- [Problem] Using the entries that follow, write out the line containing "monoclinic HfO2; P21/c, monoclinic;", the line containing "beta-Si3N4; -; substitutional", and every line between them, exactly and nothing else.

(Saved data entries)
Simulation summary

Crystal; Symmetry; Case; Method; Remark; Result
diamond cubic Si; Fd-3m; Sn on Si's site next to a vacancy of Si, net spin 1 μB at charge -1 and 0 μB at charge -2; HSE06 hybrid DFT; "it has rearranged away from the named sites; such values missed their lab check"; "emission FWHM at 0 K for electron capture in charge state -1 0.09 eV; PL band width W(0 K) for hole capture by the -2 state 0.08 eV"
monoclinic HfO2; P21/c, monoclinic; substitutional rhodium impurity at the hafnium site, μ_tot(q = 0) = 1 μB, μ_tot(q = -1) = 0 μB; HSE06 hybrid DFT; such values missed their lab check; emission FWHM at 0 K for electron capture in charge state 0 0.52 eV
beta-Si3N4; -; substitutional osmium impurity at the silicon site, μ_tot(q = -4) = 2 μB, μ_tot(q = -5) = 1 μB, q = -4 in a metastable atomic configuration; DD-r²SCAN; "one charge is never the lowest (negative U); an unsure charge correction; such values missed their lab check"; "emission FWHM at 0 K for electron capture in charge state -4 0.53 eV; PL band width W(0 K) for hole capture by the -5 state 0.51 eV"
GaN; -; substitutional sodium impurity at the gallium site, μ_tot(q = 0) = 2 μB, μ_tot(q = -1) = 1 μB; HISS; such values missed their lab check; "emission FWHM at 0 K for electron capture in charge state 0 0.44 eV; PL band width W(0 K) for hole capture by the -1 state 0.41 eV"
4H-SiC; -; silicon divacancy, hexagonal–hexagonal Si site pair, spin magnetic moment 6 μB at charge -2 and 5 μB at charge -3, in a higher-lying local minimum at charge -2; HSE06 hybrid DFT; "the same atoms are lower as another defect; the spin is unsure; the pair isn't bound at some charges; such values missed their lab check"; "emission FWHM at 0 K for electron capture in charge state -2 0.32 eV; PL band width W(0 K) for hole capture by the -3 state 0.32 eV"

- [Task answer]
monoclinic HfO2; P21/c, monoclinic; substitutional rhodium impurity at the hafnium site, μ_tot(q = 0) = 1 μB, μ_tot(q = -1) = 0 μB; HSE06 hybrid DFT; such values missed their lab check; emission FWHM at 0 K for electron capture in charge state 0 0.52 eV
beta-Si3N4; -; substitutional osmium impurity at the silicon site, μ_tot(q = -4) = 2 μB, μ_tot(q = -5) = 1 μB, q = -4 in a metastable atomic configuration; DD-r²SCAN; "one charge is never the lowest (negative U); an unsure charge correction; such values missed their lab check"; "emission FWHM at 0 K for electron capture in charge state -4 0.53 eV; PL band width W(0 K) for hole capture by the -5 state 0.51 eV"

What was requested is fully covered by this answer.